What is expected
From the line containing "0.01 per eV per atom | - |" onward, retype each line of the entries below exactly, last line included.

Data shown

With r2SCAN+rVV10, we obtain for an Al₄C₃ (0001) (R3̄m)/WSe₂ (0001) (P6₃/mmc) junction a separation work of 0.535 J/m^2, a minimum distance across the interface d_min of 2.85 Å and an interface dipole Δ of 0.0362 eV.

Calculations on GaSe (0001) (P6̄m2)/AgScSe₂ (101̄0) (P3̄m1) with r2SCAN+rVV10 with HSE06 band edges yield a valence band discontinuity ΔE_v (positive if higher in GaSe) of 0.145 eV and a conduction band discontinuity ΔE_c (positive if higher in GaSe) of 0.575 eV.

Calculations on a K (100) (Im3̄m)/LiOH (001) (P4/nmm) junction with r2SCAN+rVV10 yield a minimum distance across the interface d_min of 2.63 Å and an interface dipole Δ of 1.45 eV.

Calculations on a Ru₃Zr gate electrode on amorphous Al₂O₃ with r2SCAN (remark: a learned potential made the glass; this method failed a lab check: effective work function on HfO₂) yield an EWF of 4.19 eV.

With r2SCAN+rVV10 with HSE06 band edges, we obtain for P6/mmm TaB2(0001) on Pbcm PbO(100) (remark: this method failed a lab check: a barrier's change between two metals on one substrate) an n-type Schottky barrier of 0.608 eV and a p-type Schottky barrier of 2.29 eV.

Calculations on a ZrC (100) (Fm3̄m)/BaMg₂Sb₂ (0001) (P3̄m1) junction, lattice match 2 with r2SCAN+rVV10 (remark: this method failed a lab check: work of separation) yield a separation work of 1.15 J/m^2.

Calculations on AuCu3-type YSn3 (Pm-3m) with r2SCAN yield a density of 7.14 g/cm^3, a formation energy ΔE_cp relative to the most competing phases of 82 meV/atom, a cohesive energy per atom of 3.87 eV per atom and a Fermi-level density of states of 0.60 per eV per atom.

With r2SCAN+rVV10, we obtain for a WN (101̄0) (P6̄m2)/Co₃O₄ (100) (Fd3̄m) junction, lattice match 2 a minimum distance across the interface d_min of 1.79 Å and an interface dipole Δ of -0.286 eV.

Calculations on an YGe₃ (010) (Cmcm)/Pd (100) (Fm3̄m) junction, lattice match 3 with r2SCAN+rVV10 yield a separation work of 4.26 J/m^2, a minimum distance across the interface d_min of 2.38 Å and a Φ(YGe₃) − Φ(Pd) of -0.203 eV.

With r2SCAN+rVV10, we obtain for P6/mmm ZrB2(0001) on R-3m GaGeTe(0001) (remark: this method failed a lab check: work of separation) a separation work of 1.46 J/m^2.

Calculations on the Mo₀.₅W₀.₅Se₂/SnS₂ vdW heterojunction with HSE06 with r2SCAN's spin-orbit shift yield a computed energy gap of SnS₂ of 2.46 eV and a computed energy gap of Mo₀.₅W₀.₅Se₂ of 1.76 eV.

With r2SCAN+rVV10, we obtain for a CaPdF₆ (011̄2) (R3̄)/GaP (110) (F4̄3m) junction a separation work of 0.981 J/m^2, a minimum distance across the interface d_min of 1.62 Å and an interface dipole Δ of 0.787 eV.

Calculations on a NbAs (103) (I4₁md)/Ru (0001) (P6₃/mmc) junction with r2SCAN+rVV10 yield a separation work of 3.76 J/m^2, a minimum distance across the interface d_min of 2.40 Å and a Φ(NbAs) − Φ(Ru) of -0.217 eV.

Calculations on a film of Gd on Si (111) with r2SCAN yield an interface energy E_int of -1.72 J/m^2.

Calculations on Er₂CuAl₃ (R3̄m, no. 166) with r2SCAN yield a ΔE_f of -0.52 eV per atom.

With r2SCAN+rVV10 with HSE06 band edges, we obtain for a Co₂MnGe (100) (Fm3̄m) contact on LaCuOSe (102) (P4/nmm) (remark: this method failed a lab check: a barrier's change between two metals on one substrate) an n-type Schottky barrier of 1.48 eV and a p-type Schottky barrier of 1.14 eV.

Calculated properties

formula  system  functional  remark  nuclear quadrupole coupling constant C_Q of ⁶⁷Zn [MHz]  EFG asymmetry parameter η
a-InGaZnO4 model prepared by cooling at 270 K/ps  Zn atom (with a share of the trapped electrons; neighbours O at 1.89 and 1.94 Å; nearest metal Ga at 2.54 Å; 1.62 Å from the defect) at an O vacancy (charge 0; the missing O was bonded to 2 Ga and 1 Zn; nearest metals Zn at 1.6 Å, Ga at 1.8 Å, Ga at 1.8 Å, Zn at 3.2 Å and In at 3.4 Å)  HSE06 on r2SCAN geometries  such values missed their lab check; a learned potential made the glass  42.5  0.30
DFT results

Task: estimate the DFT-r2SCAN result for the calcium cobalt nickel silicide CaCoNiSi2 (space group I-4m2, No. 119).
Answer: volume 15.1 Å³ per atom

Task: estimate the DFT-r2SCAN result for the (211) surface of ScAu2 (space group I4/mmm).
Answer: surface energy 1.49 J/m²

Task: estimate the DFT-r2SCAN result for the titanium tantalum boride Ti3Ta2B6 (space group Cmmm, No. 65).
Answer: energy of formation -0.96 eV per atom

Task: estimate the DFT-r2SCAN result for lithium borocarbide (space group P6_3/mmc, No. 194).
Answer: density 2.17 g/cm³, energy above competing phases -87 meV/atom and cohesive energy 5.58 eV/atom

Simulation summary

CsAg₂I₃ (space group Cmcm) / DFT-PBEsol / relative permittivity εr (electronic contribution, averaged over directions) 4.316 / isotropically averaged refractive index n(λ → ∞) 2.078
half-Heusler TiNiSi / DFT-PBE (remark: doubtful) / relative permittivity εr (electronic contribution, averaged over directions) 21.29 / isotropically averaged refractive index n(λ → ∞) 4.614
Na2TaNbO6 (space group P4/mmm) / DFT-PBEsol / relative permittivity εr (electronic contribution, averaged over directions) 5.696 / isotropically averaged refractive index n(λ → ∞) 2.387
SiGeO4 (space group P1) / r²SCAN+D3(BJ)-ATM / relative permittivity εr (electronic contribution, averaged over directions) 2.151 / isotropically averaged refractive index n(λ → ∞) 1.466
Cu₄OS (space group P4̄3m) / DFT-PBEsol (remark: doubtful) / relative permittivity εr (electronic contribution, averaged over directions) 9.306 / isotropically averaged refractive index n(λ → ∞) 3.051
paraelectric lithium metatantalate / DFT-PBEsol / relative permittivity εr (electronic contribution, averaged over directions) 5.475 / isotropically averaged refractive index n(λ → ∞) 2.340 / linear birefringence (e-ray index minus o-ray index) 0.106 [lab value: LiTaO3 (R3c): electronic permittivity = 4.5 (single crystal, in the basal plane, 300 K, infrared reflectivity fit), refractive index = 2.1834 (single crystal, at 600 nm), size of the birefringence = 0.006 (single crystal, at 589 nm)]
NaLi₂CuTiSe₄ (space group P4̄2m) / DFT-PBE / relative permittivity εr (electronic contribution, averaged over directions) 4.728 / isotropically averaged refractive index n(λ → ∞) 2.174
ThOSe (space group P4/nmm) / DFT-PBEsol (remark: doubtful) / relative permittivity εr (electronic contribution, averaged over directions) 8.656 / isotropically averaged refractive index n(λ → ∞) 2.942
Al₃PAsSb (space group P3m1) / DFT-PBEsol (remark: doubtful) / relative permittivity εr (electronic contribution, averaged over directions) 10.16 / isotropically averaged refractive index n(λ → ∞) 3.187
Zn4SeS3 (space group P-43m) / DFT-PBEsol / relative permittivity εr (electronic contribution, averaged over directions) 6.387 / isotropically averaged refractive index n(λ → ∞) 2.527 / linear birefringence (e-ray index minus o-ray index) 0.000
Al₂PAs (space group R3m) / revPBE / relative permittivity εr (electronic contribution, averaged over directions) 8.575
Cu3TaSe2S2 (space group Cmm2) / DFT-PBEsol / relative permittivity εr (electronic contribution, averaged over directions) 7.024 / isotropically averaged refractive index n(λ → ∞) 2.650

First-principles data

| compound | symmetry | system | method | result | observed |
|---|---|---|---|---|---|
| Cs2SrSn4 | C2/m | - | HSE06 hybrid DFT | calculated Eg (direct) 1.29 eV | - |
| lithium silver antimonide Li3Ag2Sb | #189 | - | r2SCAN meta-GGA | volume per atom 17.8 Å3/atom | - |
| Zr2Te3Cl4 | #8 | - | r²SCAN+rVV10 | total magnetic moment per atom 0.00 Bohr magnetons per atom | - |
| LiBeCO3F | #9 | - | HSE06 hybrid DFT | calculated Eg (direct) 8.36 eV; density 2.05 g/cc; formation energy with respect to competing phases 42 meV per atom | - |
| ScAgP2Se6 | #163 | - | r²SCAN+rVV10 | density 4.71 g/cc; formation energy with respect to competing phases -55 meV per atom; atomization energy per atom 3.70 eV/atom | - |
| MnGeO4 | #14 | - | r²SCAN+U | calculated Eg (direct) 1.47 eV | - |
| SrAl2O4 | P21 | - | r2SCAN meta-GGA | formation energy from the elements -3.32 eV/atom | formation enthalpy -2338.9 kJ/mol, or -3.463 eV/atom (298 K) |
| Pd4Ca2GeSb | #31 | - | r2SCAN meta-GGA | formation energy from the elements -0.81 eV/atom | - |
| BeB2C4 | Cm | - | r2SCAN meta-GGA | density 2.30 g/cc; formation energy with respect to competing phases 99 meV per atom; atomization energy per atom 6.67 eV/atom | - |
| BaSO4 | #216 | - | r2SCAN meta-GGA | total magnetic moment per atom 0.00 Bohr magnetons per atom | - |
| CsSiF5 | Imm2 | - | HSE06 hybrid DFT | formation energy from the elements -3.29 eV/atom | - |
| thallium indium sulfide TlInS2 | #119 | - | HSEsol | total magnetic moment per atom 0.00 Bohr magnetons per atom | - |
| cesium uranium oxide Cs2U2O7 | #12 | - | r2SCAN meta-GGA | density 6.48 g/cc; atomization energy per atom 5.96 eV/atom | - |
| Ca3Cu3ZnGa | Cmc21 | - | DFT (PBE) | calculated bandgap 0.00 eV | - |
| Pb2SrTeO6 | #225 | - | r²SCANh | formation energy from the elements -1.55 eV/atom | - |
| SrB8O7N4 | #5 | - | r2SCAN meta-GGA | density 2.69 g/cc; formation energy with respect to competing phases 65 meV per atom; atomization energy per atom 6.70 eV/atom | - |
| NbCsB2O6 | #31 | - | r2SCAN meta-GGA | formation energy from the elements -2.71 eV/atom | - |
| Cd2MnO3 | P31m | - | r²SCAN+U | calculated Eg (direct) 0.14 eV | - |
| Ba2CuPdO4 | Pmma | - | r2SCAN meta-GGA | maximum magnetic moment on an individual atom 0.57 Bohr magnetons; saturation magnetization 0.00 T; E(lowest non-FM order) − E(FM) -5.3 meV per magnetic atom | - |
| KBi2FeO6 | R3 | - | HSE06 hybrid DFT | formation energy from the elements -1.19 eV/atom | - |
| Y7Ni2B4C7 | I4/mmm | - | r2SCAN meta-GGA | volume per atom 13.8 Å3/atom | - |
| silver rhenium oxide AgReO4 | #121 | - | HSE06 hybrid DFT | calculated Eg (direct) 3.25 eV | - |
| Na4Rh9Tl2Pb5 intermetallic | #191 | no spin | r2SCAN meta-GGA | formation energy from the elements -0.06 eV/atom | - |
| CrVO4-type TiPO4 | - | - | HSE06 hybrid DFT | formation energy from the elements -2.75 eV/atom | - |
| Li2AuP | Cmcm | - | r2SCAN meta-GGA | density 6.01 g/cc; atomization energy per atom 3.13 eV/atom; electronic DOS g(EF) 0.01 per eV per atom | - |
| yttrium bismuth aluminum selenide YBiAl3Se5 | #162 | - | r²SCAN+rVV10 | relative mass loss Δm/m0 for the first Se removal step 35.7 % | - |
| technetium chloride TcCl3 | #166 | - | r²SCAN+rVV10 | density 3.39 g/cc; formation energy with respect to competing phases -9 meV per atom; atomization energy per atom 3.63 eV/atom | - |
| scheelite-type TcNaO4 | - | - | r2SCAN meta-GGA | calculated bandgap 3.18 eV | - |
| Cs3SbS2F4 | #5 | - | r2SCAN meta-GGA | total magnetic moment per atom 0.00 Bohr magnetons per atom | - |
| SrNiZn | C2/m | - | r2SCAN meta-GGA | volume per atom 21.5 Å3/atom | - |
| rubidium sodium silver selenide Rb2NaAgSe2 | #187 | - | HSE06 hybrid DFT | calculated Eg (direct) 1.55 eV | - |
| Co5S6 | R-3 | - | r2SCAN meta-GGA | density 5.27 g/cc; atomization energy per atom 4.20 eV/atom; electronic DOS g(EF) 0.058 per eV per atom | - |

Exercise answer
| Li2AuP | Cmcm | - | r2SCAN meta-GGA | density 6.01 g/cc; atomization energy per atom 3.13 eV/atom; electronic DOS g(EF) 0.01 per eV per atom | - |
| yttrium bismuth aluminum selenide YBiAl3Se5 | #162 | - | r²SCAN+rVV10 | relative mass loss Δm/m0 for the first Se removal step 35.7 % | - |
| technetium chloride TcCl3 | #166 | - | r²SCAN+rVV10 | density 3.39 g/cc; formation energy with respect to competing phases -9 meV per atom; atomization energy per atom 3.63 eV/atom | - |
| scheelite-type TcNaO4 | - | - | r2SCAN meta-GGA | calculated bandgap 3.18 eV | - |
| Cs3SbS2F4 | #5 | - | r2SCAN meta-GGA | total magnetic moment per atom 0.00 Bohr magnetons per atom | - |
| SrNiZn | C2/m | - | r2SCAN meta-GGA | volume per atom 21.5 Å3/atom | - |
| rubidium sodium silver selenide Rb2NaAgSe2 | #187 | - | HSE06 hybrid DFT | calculated Eg (direct) 1.55 eV | - |
| Co5S6 | R-3 | - | r2SCAN meta-GGA | density 5.27 g/cc; atomization energy per atom 4.20 eV/atom; electronic DOS g(EF) 0.058 per eV per atom | - |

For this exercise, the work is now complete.